* **Work required**:
The records below hold a stretch from the line with "of 3e+20 per cm³." through the line with "Calculations on Cs<sub>4</sub>CaCd<sub>3</sub>Cl<sub>12</sub>"; return exactly those lines, ends included, and nothing more.

* **Data extracts**:

━━━━

DFT results

With r2SCAN+rVV10, we obtain for C<sub>14</sub>H<sub>17</sub>IO<sub>3</sub> in P-1, triclinic a DOS effective mass m<sub>d</sub>* of the conduction band of 10 mₑ, a conduction-band effective DOS at 300 K of 8.1e+20 per cm³, an energy offset of the second conduction band from the first of 0.00 eV, an effective mass (holes) of 15 mₑ, a density of states effective mass of holes of 11 mₑ and a N<sub>v</sub> at 300 K of 9.2e+20 per cm³.
Calculations on C<sub>28</sub>H<sub>34</sub>Cl<sub>4</sub>Cu<sub>2</sub>N<sub>4</sub>O<sub>2</sub> in P1, triclinic with r2SCAN+rVV10 yield a DOS effective mass m<sub>d</sub>* of the conduction band of 14 mₑ, a conduction-band effective DOS at 300 K of 1.3e+21 per cm³, an energy separation to the next conduction band of the same spin of 0.20 eV, a separation between the spin-up and spin-down conduction band minima of 0.03 eV, a density of states effective mass of holes of 10 mₑ and a N<sub>v</sub> at 300 K of 8.3e+20 per cm³.
With r2SCAN+rVV10, we obtain for Cu<sub>4</sub>ZrTe<sub>4</sub> in I-42m, tetragonal a DOS effective mass m<sub>d</sub>* of the conduction band of 1.6 mₑ, a conduction-band effective DOS at 300 K of 5.1e+19 per cm³, an energy offset of the second conduction band from the first of 0.07 eV, an effective mass (holes) of 0.92 mₑ, a density of states effective mass of holes of 2.0 mₑ and a N<sub>v</sub> at 300 K of 7e+19 per cm³.
Calculations on Rb6BrCl5 in C2/m with r2SCAN+rVV10 yield a DOS effective mass m<sub>d</sub>* of the conduction band of 0.42 mₑ, a conduction-band effective DOS at 300 K of 6.8e+18 per cm³, an energy offset of the second conduction band from the first of 1.79 eV, an effective mass (holes) of 12 mₑ, a density of states effective mass of holes of 14 mₑ and a N<sub>v</sub> at 300 K of 1.3e+21 per cm³.
With r2SCAN+rVV10, we obtain for PbDyAgCl<sub>6</sub> in P-31c, trigonal a DOS effective mass m<sub>d</sub>* of the conduction band of 2.0 mₑ, a conduction-band effective DOS at 300 K of 7e+19 per cm³, an energy offset of the second conduction band from the first of 0.10 eV, an effective mass (holes) of 2.1 mₑ, a density of states effective mass of holes of 2.9 mₑ and a N<sub>v</sub> at 300 K of 1.3e+20 per cm³.
With r2SCAN+rVV10, we obtain for FrInP<sub>2</sub>S<sub>7</sub> in C2, monoclinic a DOS effective mass m<sub>d</sub>* of the conduction band of 2.6 mₑ, a conduction-band effective DOS at 300 K of 1.1e+20 per cm³, an energy offset of the second conduction band from the first of 0.52 eV, an effective mass (holes) of 1.7 mₑ, a density of states effective mass of holes of 1.9 mₑ and a N<sub>v</sub> at 300 K of 6.7e+19 per cm³.
With r2SCAN+rVV10, we obtain for C<sub>12</sub>H<sub>11</sub>BrO<sub>4</sub>S in P-1, triclinic a DOS effective mass m<sub>d</sub>* of the conduction band of 3.1 mₑ, a conduction-band effective DOS at 300 K of 1.4e+20 per cm³, an energy offset of the second conduction band from the first of 0.25 eV, an effective mass (holes) of 5.6 mₑ, a density of states effective mass of holes of 5.2 mₑ and a N<sub>v</sub> at 300 K of 3e+20 per cm³.
Calculations on Cs<sub>4</sub>CaCd<sub>3</sub>Cl<sub>12</sub> in Im-3m, cubic with r2SCAN+rVV10 yield a DOS effective mass m<sub>d</sub>* of the conduction band of 0.37 mₑ, a conduction-band effective DOS at 300 K of 5.8e+18 per cm³, an energy offset of the second conduction band from the first of 2.61 eV, an effective mass (holes) of 0.99 mₑ, a density of states effective mass of holes of 0.91 mₑ and a N<sub>v</sub> at 300 K of 2.2e+19 per cm³.
Calculations on Rb<sub>3</sub>VSe<sub>4</sub> in I-43m, cubic with r2SCAN+rVV10 yield a DOS effective mass m<sub>d</sub>* of the conduction band of 2.0 mₑ, a conduction-band effective DOS at 300 K of 7.2e+19 per cm³, an energy offset of the second conduction band from the first of 0.00 eV, an effective mass (holes) of 1.4 mₑ, a density of states effective mass of holes of 2.8 mₑ and a N<sub>v</sub> at 300 K of 1.2e+20 per cm³.
With DFT-r2SCAN, we obtain for BeAl<sub>2</sub>S<sub>4</sub> in I-4, tetragonal a DOS effective mass m<sub>d</sub>* of the conduction band of 0.43 mₑ, a conduction-band effective DOS at 300 K of 7.2e+18 per cm³, an energy offset of the second conduction band from the first of 0.00 eV, an effective mass (holes) of 1.4 mₑ, a density of states effective mass of holes of 6.6 mₑ and a N<sub>v</sub> at 300 K of 4.2e+20 per cm³.
With r2SCAN+rVV10, we obtain for Sc<sub>2</sub>OBr<sub>3</sub> in C2/m, monoclinic a DOS effective mass m<sub>d</sub>* of the conduction band of 2.9 mₑ, a conduction-band effective DOS at 300 K of 1.2e+20 per cm³, an energy offset of the second conduction band from the first of 0.34 eV, an effective mass (holes) of 11 mₑ, a density of states effective mass of holes of 12 mₑ and a N<sub>v</sub> at 300 K of 1.1e+21 per cm³.
Calculations on trilithium niobate in I4/mmm, tetragonal with DFT-r2SCAN yield a DOS effective mass m<sub>d</sub>* of the conduction band of 1.4 mₑ, a conduction-band effective DOS at 300 K of 4.3e+19 per cm³, an energy offset of the second conduction band from the first of 2.12 eV, an effective mass (holes) of 2.0 mₑ, a density of states effective mass of holes of 7.2 mₑ and a N<sub>v</sub> at 300 K of 4.8e+20 per cm³.
Calculations on Rb2CaH2Cl2 in I4/mmm with r2SCAN+rVV10 yield a DOS effective mass m<sub>d</sub>* of the conduction band of 2.1 mₑ, a conduction-band effective DOS at 300 K of 7.7e+19 per cm³, an energy offset of the second conduction band from the first of 0.70 eV, an effective mass (holes) of 7.4 mₑ, a density of states effective mass of holes of 8.7 mₑ and a N<sub>v</sub> at 300 K of 6.5e+20 per cm³.
Calculations on Rb<sub>3</sub>LiPu<sub>2</sub>O<sub>9</sub> in P-3m1, trigonal with DFT-r2SCAN yield a DOS effective mass m<sub>d</sub>* of the conduction band of 7.1 mₑ, a conduction-band effective DOS at 300 K of 4.8e+20 per cm³, an energy separation to the next conduction band of the same spin of 0.00 eV, an effective mass (holes) of 3.0 mₑ, a density of states effective mass of holes of 7.3 mₑ and a N<sub>v</sub> at 300 K of 4.9e+20 per cm³.
Calculations on ErCmS<sub>3</sub> in Cmcm, orthorhombic with DFT-r2SCAN yield a DOS effective mass m<sub>d</sub>* of the conduction band of 0.60 mₑ, a conduction-band effective DOS at 300 K of 1.2e+19 per cm³, an energy separation to the next conduction band of the same spin of 0.63 eV, an effective mass (holes) of 0.73 mₑ, a density of states effective mass of holes of 0.87 mₑ and a N<sub>v</sub> at 300 K of 2e+19 per cm³.
Calculations on Cs<sub>2</sub>AuPS<sub>4</sub> in Pbcm, orthorhombic with r2SCAN+rVV10 yield a DOS effective mass m<sub>d</sub>* of the conduction band of 0.97 mₑ, a conduction-band effective DOS at 300 K of 2.4e+19 per cm³, an energy offset of the second conduction band from the first of 0.00 eV, an effective mass (holes) of 1.9 mₑ, a density of states effective mass of holes of 2.5 mₑ and a N<sub>v</sub> at 300 K of 9.9e+19 per cm³.
With DFT-r2SCAN, we obtain for AgIrF<sub>5</sub> in C2/c, monoclinic a DOS effective mass m<sub>d</sub>* of the conduction band of 21 mₑ, a conduction-band effective DOS at 300 K of 2.3e+21 per cm³, an energy separation to the next conduction band of the same spin of 0.00 eV, an effective mass (holes) of 4.1 mₑ, a density of states effective mass of holes of 4.3 mₑ and a N<sub>v</sub> at 300 K of 2.3e+20 per cm³.
With r2SCAN+rVV10, we obtain for C<sub>15</sub>H<sub>18</sub>NOP in P2<sub>1</sub>, monoclinic a DOS effective mass m<sub>d</sub>* of the conduction band of 6.0 mₑ, a conduction-band effective DOS at 300 K of 3.7e+20 per cm³, an energy offset of the second conduction band from the first of 0.07 eV, an effective mass (holes) of 5.8 mₑ, a density of states effective mass of holes of 4.9 mₑ and a N<sub>v</sub> at 300 K of 2.8e+20 per cm³.
With r2SCAN+rVV10, we obtain for K<sub>2</sub>Mg<sub>3</sub>GeAs<sub>4</sub> in C222, orthorhombic a DOS effective mass m<sub>d</sub>* of the conduction band of 0.72 mₑ, a conduction-band effective DOS at 300 K of 1.5e+19 per cm³, an energy offset of the second conduction band from the first of 1.22 eV, an effective mass (holes) of 0.63 mₑ, a density of states effective mass of holes of 1.3 mₑ and a N<sub>v</sub> at 300 K of 3.8e+19 per cm³.
With DFT-r2SCAN, we obtain for PbTa<sub>4</sub>O<sub>11</sub> in R32, rhombohedral a DOS effective mass m<sub>d</sub>* of the conduction band of 5.7 mₑ, a conduction-band effective DOS at 300 K of 3.4e+20 per cm³, an energy offset of the second conduction band from the first of 0.04 eV, an effective mass (holes) of 4.8 mₑ, a density of states effective mass of holes of 7.3 mₑ and a N<sub>v</sub> at 300 K of 4.9e+20 per cm³.
Calculations on BaMg5As4 in P-3m1 with DFT-r2SCAN yield a DOS effective mass m<sub>d</sub>* of the conduction band of 1.4 mₑ, a conduction-band effective DOS at 300 K of 4.3e+19 per cm³, an energy offset of the second conduction band from the first of 0.56 eV, an effective mass (holes) of 0.39 mₑ, a density of states effective mass of holes of 0.52 mₑ and a N<sub>v</sub> at 300 K of 9.5e+18 per cm³.
Calculations on C16H20CoN14 in P-1 with r2SCAN+rVV10 yield a DOS effective mass m<sub>d</sub>* of the conduction band of 12 mₑ, a conduction-band effective DOS at 300 K of 1e+21 per cm³, an energy separation to the next conduction band of the same spin of 0.40 eV, a separation between the spin-up and spin-down conduction band minima of 0.40 eV, an effective mass (holes) of 27 mₑ and a density of states effective mass of holes of 11 mₑ.
Calculations on C11H9BrN2O2 in P-1 with r2SCAN+rVV10 yield a DOS effective mass m<sub>d</sub>* of the conduction band of 11 mₑ, a conduction-band effective DOS at 300 K of 9.4e+20 per cm³, an energy offset of the second conduction band from the first of 0.00 eV, an effective mass (holes) of 4.9 mₑ, a density of states effective mass of holes of 7.4 mₑ and a N<sub>v</sub> at 300 K of 5.1e+20 per cm³.
Calculations on AgH<sub>3</sub>C<sub>5</sub>O<sub>3</sub>S in P-1, triclinic with DFT-r2SCAN yield a DOS effective mass m<sub>d</sub>* of the conduction band of 5.5 mₑ, a conduction-band effective DOS at 300 K of 3.2e+20 per cm³, an energy offset of the second conduction band from the first of 0.77 eV, an effective mass (holes) of 3.0 mₑ, a density of states effective mass of holes of 3.7 mₑ and a N<sub>v</sub> at 300 K of 1.8e+20 per cm³.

━━━━

* **Task response**:
With r2SCAN+rVV10, we obtain for C<sub>12</sub>H<sub>11</sub>BrO<sub>4</sub>S in P-1, triclinic a DOS effective mass m<sub>d</sub>* of the conduction band of 3.1 mₑ, a conduction-band effective DOS at 300 K of 1.4e+20 per cm³, an energy offset of the second conduction band from the first of 0.25 eV, an effective mass (holes) of 5.6 mₑ, a density of states effective mass of holes of 5.2 mₑ and a N<sub>v</sub> at 300 K of 3e+20 per cm³.
Calculations on Cs<sub>4</sub>CaCd<sub>3</sub>Cl<sub>12</sub> in Im-3m, cubic with r2SCAN+rVV10 yield a DOS effective mass m<sub>d</sub>* of the conduction band of 0.37 mₑ, a conduction-band effective DOS at 300 K of 5.8e+18 per cm³, an energy offset of the second conduction band from the first of 2.61 eV, an effective mass (holes) of 0.99 mₑ, a density of states effective mass of holes of 0.91 mₑ and a N<sub>v</sub> at 300 K of 2.2e+19 per cm³.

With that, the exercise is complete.